The expected answer is a copy of every line in the listing that has the word "doubtful".

════════

First-principles data

| Compound | Symmetry | System | Theory | Remark | Electron effective mass [mₑ] |
|---|---|---|---|---|---|
| COS | R3m | +2% biaxial strain in the (10-10) plane | rev-vdW-DF2 | doubtful | 2.01 |
| GaSc2N3 | Amm2 | - | PBEsol | doubtful | 0.67 |
| Pb7S3SeTe3 | R3m | - | PBEsol | doubtful: the gap is so narrow that the bands may be inverted | 0.15 |
| Na5H4F | R-3m | -1% biaxial strain in the (0001) plane | vdW-DF | - | 0.53 |
| BaVF6 | R-3 | - | r2SCAN | doubtful | 8.49 |
| C8H6ClN | P-1 | - | GLLB-SC | - | 4.65 |
| BaScSiF | P4/nmm | - | PBEsol | - | 2.32 |
| Al2Se3S2 | Cm | [010] axis strained uniaxially by -2% | r2SCAN | - | 0.65 |
| Hg3PbS2Se2 | Cmm2 | - | r2SCAN | - | 0.34 |
| AgNCO | Cmcm | P = 8 GPa | LDA | - | 0.55 |
| CuAgSbO3 | Pc | - | r2SCAN+D3(BJ) | - | 2.12 |
| LuScH4F2 | I4/mmm | constrained to the LuAlH4F2 lattice | PBEsol | - | 0.64 |
| CO2-III | - | - | HSE06+D3 | - | 0.71 |
| CuCd2GaS4 | I-42m | - | HSE06 | - | 0.18 |
| C10H8BrSb3O2 | P21/m | - | TASK | - | 1.04 |
| KNa2VSe4 | I-42m | - | HSE06 | - | 1.08 |
| SrAgAsS4 | I-4 | - | MVS | - | 3.98 |
| Sr2Ca2Sb2Te | I4/mmm | - | r2SCAN+rVV10 | - | 0.33 |
| Ba2ScBiO2Te3 | Cm | - | PBEsol | - | 0.67 |
| Sr3V2O8 | R-3m | biaxially strained by -1% in the (10-10) plane | LDA | doubtful | 1.80 |
| ordered TiSn0.5Si0.5O4 | Imm2 | - | PBEsol | - | 1.38 |
| C24H16S2 | P21/c | P = 2 GPa | r2SCAN+D3(BJ)-ATM | - | 2.03 |
| Ag2CdCl4 | C2/m | constrained to the K2CdCl4 lattice | PBEsol+D3(BJ) | - | 0.42 |
| SiP2O6F2 | P-3 | biaxially strained by +1.5% in the (0001) plane | rev-vdW-DF2 | - | 0.56 |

Calculated properties

r2SCAN+rVV10 gives olivine-type Ca2SnS4 a net magnetization of 0.0 μ_B/atom. r²SCAN gives MnCu47Sn16 (Cm, #8) an E_f of 0.0 eV per atom. QSGW with the vertex gives CaFe2O4-type BaLa2O4 a vertex-corrected QSGW band gap of 6.06 eV and an E_g^dir (QSGW + vertex) of 6.09 eV. band alignment (HSE06, as a correction to r2SCAN) predicts that the BaNd2CoO5 (013) surface (Immm, #71) (remark: from the mean of two faces 0.4 eV apart; about 0.4 eV more on a face of like energy; 4f levels left out) has a ΔE_c relative to InP (HSE06) of 2.58 eV. r2SCAN+rVV10 predicts that the AgIn3Sb2Te2 (110) surface (Cmm2, #35) has a specific surface energy of 0.5 J m⁻². r²SCAN gives a dilute Ge solute in Nb2V2C3 (C2/m) a solution enthalpy ΔH_sol of germanium of 3.19 eV, an enthalpy of dissolution per Ge atom at saturation of 4.12 eV and a V(cell with one Ge solute) − V(pristine cell) of 10.1 Å^3. r2SCAN+rVV10 predicts that the Ag2HgSiTe4 (101) surface (I-4, #82) has a specific surface energy of 0.3 J m⁻². r²SCAN predicts that Nb3Ir5 (Amm2, #38) (remark: 33% if the elements aren't told apart) has a surface area fraction of the dominant form on the equilibrium crystal shape of 22.6 %. r2SCAN+rVV10, against HSE06's band edges gives interstitial Ni in Ag2SnTe2Se (Cmc21) a donor level below the CBM of 0.04 eV and an energy separation between the deepest defect level and the nearest band edge of 0.04 eV. r2SCAN+rVV10 gives Ti4SnSe8 (P-3m1, #164) (remark: the magnetic order is undecided) a largest local moment of 0.21 μB, a magnetic polarization J of 0.01 T, an abs(P(E_F)) of 2 % and an energy by which FM order is favored over the best competing order of -10 meV per magnetic atom. r²SCAN gives the Hf3AlC (010) surface (Cmcm, #63) an E_vac − E_F of 3.9 eV. r²SCAN gives the (021) surface of Ca3Au3In (Cmcm) an E_vac − E_F of 2.9 eV. r²SCAN gives the Hf6PtAl2 (11-21) surface (P-62m, #189) a specific surface energy of 1.9 J m⁻². r²SCAN predicts that FeCo3Ni3 (R3, #146) has a shear modulus G of 95 GPa and an E-modulus of 247 GPa. r²SCAN gives Ce2NiAl4Ge2 (I4/mmm, #139) a largest local moment of 0.92 μB, a magnetic polarization J of 0.00 T, an abs(P(E_F)) of 0.00 % and an energy by which FM order is favored over the best competing order of -20 meV per magnetic atom. r2SCAN, against HSE06's band edges predicts that Cr(Si) in 2H-SiC (P6_3mc, #186) has a donor level below the CBM of 2.74 eV, an acceptor transition level relative to the valence band maximum of 2.63 eV and an energy separation between the deepest defect level and the nearest band edge of 0.53 eV.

First-principles data

Formula, Symmetry, System, Functional, Remark, Surface energy [J/m²]
B2 AlOs (110) surface, -, "outermost layer AlOs, subsurface AlOs", DFT (r2SCAN), -, 2.65
γ-MnS (11-20) surface, P6₃mc, "outermost layer MnS, subsurface MnS", DFT (r2SCAN), -, 0.61
chalcopyrite MgGeP₂ (110) surface, -, "outermost layer P, subsurface MgGe", DFT (r2SCAN), -, 0.82
SrPtIn2, Cmcm, "(001) surface, ending in In over SrPt", DFT (r2SCAN), -, 0.97
In₅RhTb (112) surface, P4/mmm, "outermost layer 2 In, subsurface TbRhIn", DFT (r2SCAN), -, 0.91
NbTiAlO₆ (100) surface, P4₂nm, "outermost layer 3 O, subsurface AlTiNb", DFT (r2SCAN), -, 1.10
TbRbSe₂ (0001) surface, R-3m, "outermost layer half a plane of Rb, subsurface Se", r2SCAN+rVV10, "The ionisation energy lies outside the usual range, so it may be wrong", 0.59
Zn₂CsHP₂O₈ (010) surface, Cmce, "outermost layer half a plane of CsH, subsurface O", DFT (r2SCAN), -, 0.38
Ni₉Mg₂Ca (0001) surface, R-3m, "outermost layer half a plane of Ni, subsurface Mg", DFT (r2SCAN), -, 1.88
Os₂NdSi₂ (101) surface, I4/mmm, "outermost layer half a plane of Nd, subsurface Os", DFT (r2SCAN), -, 2.51
AlZn₃Nb₂ (01-12) surface, R-3m, "outermost layer half a plane of Zn, subsurface Nb", DFT (r2SCAN), -, 2.34
Ca₅Ge₃ (112) surface, I4/mcm, "outermost layer half a plane of Ca, subsurface Ca", DFT (r2SCAN), -, 0.76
Calculated properties

An ordered monolayer of the alcohol C4H10O (R-OH → RO* + H*, R = butyl, H* on a surface anion) on HfO2(001) (monoclinic, clean surface) was studied in r2SCAN+rVV10 on rev-vdW-DF2 geometries (remark: this kind of calculation missed its lab check), where its packing density with the lower energy per molecule (2.53 vs. 3.79) equals 2.53 molecules/nm².

An ordered monolayer of the carboxylic acid C13H26O2 (R-COOH → RCOO* + ½ H2, R = dodecyl) on bare Cu(100) was studied in optB88-vdW on rev-vdW-DF2 geometries (remark: this kind of calculation missed its lab check), where its surface coverage that minimizes the energy per molecule (out of 3.94, 4.51 and 5.26) equals 5.26 molecules/nm².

When H4Mg3O5 (P-3m1) (+1.6% [1-100] uniaxial strain) is calculated with PBE+D3(BJ), the hole mass (harmonic mean over directions) is 1.242 m_e, the energy relative to the unstrained cell is 0.941 meV/atom and the uniaxial stress, positive in tension is 2.641 GPa.

We ran PBEsol+D3(BJ) on Al3InMg2O8 (Cm) (under biaxial strain of -2.4% in the (100) plane, other dimensions fixed) and found that its hole mass (harmonic mean over directions) is 3.687 m_e.

When GeSiO4 (Pc) (-1.5% biaxial strain in the (001) plane) is calculated with DFT-LDA, the hole mass (harmonic mean over directions) is 3.617 m_e, the energy relative to the unstrained cell is 1.547 meV/atom and the mean in-plane stress, positive in tension is -0.789 GPa.

We ran GLLB-SC on BaGe2MgO8Sr2 (P-3m1) (-3% (0001) biaxial strain) (remark: doubtful) and found that its hole mass (harmonic mean over directions) is 1.708 m_e.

{"compound": "zinc-blende boron monophosphide", "method": "WC", "hole mass (harmonic mean over directions) [m_e]": 0.282}
{"compound": "GaAl2NP2", "space_group": "P3m1", "method": "PET-MAD-S 1.6 (machine-learned potential)", "shear modulus (Hill average) [GPa]": 57.52, "Young's modulus (Hill average) [GPa]": 144.7, "elastic constant C11 [GPa]": 169.0, "elastic constant C12 [GPa]": 53.69, "elastic constant C13 [GPa]": 55.37, "elastic constant C33 [GPa]": 241.5}
{"compound": "CoCuAl3", "space_group": "P3m1", "method": "EAM (force field)", "bulk modulus [GPa]": 90}
{"compound": "rock-salt titanium(III) nitride", "method": "DFT (PBEsol)", "elastic constant C44 [GPa]": 171.0, "Poisson's ratio (Hill average)": 0.227, "longitudinal speed of sound in a polycrystal [km/s]": 10.15, "transverse speed of sound in a polycrystal [km/s]": 6.033, "elastic Debye temperature [K]": 945.6, "experiment": "C44 = 163 GPa (cubic), Poisson's ratio = 0.23 (298 K), longitudinal speed of sound = 9.4 km/s (Brillouin scattering), transverse speed of sound = 5.72 km/s (Brillouin scattering), Debye temperature = 636 K (rock-salt (B1))"}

════════

- **EXERCISE RESPONSE**
| COS | R3m | +2% biaxial strain in the (10-10) plane | rev-vdW-DF2 | doubtful | 2.01 |
| GaSc2N3 | Amm2 | - | PBEsol | doubtful | 0.67 |
| Pb7S3SeTe3 | R3m | - | PBEsol | doubtful: the gap is so narrow that the bands may be inverted | 0.15 |
| BaVF6 | R-3 | - | r2SCAN | doubtful | 8.49 |
| Sr3V2O8 | R-3m | biaxially strained by -1% in the (10-10) plane | LDA | doubtful | 1.80 |
We ran GLLB-SC on BaGe2MgO8Sr2 (P-3m1) (-3% (0001) biaxial strain) (remark: doubtful) and found that its hole mass (harmonic mean over directions) is 1.708 m_e.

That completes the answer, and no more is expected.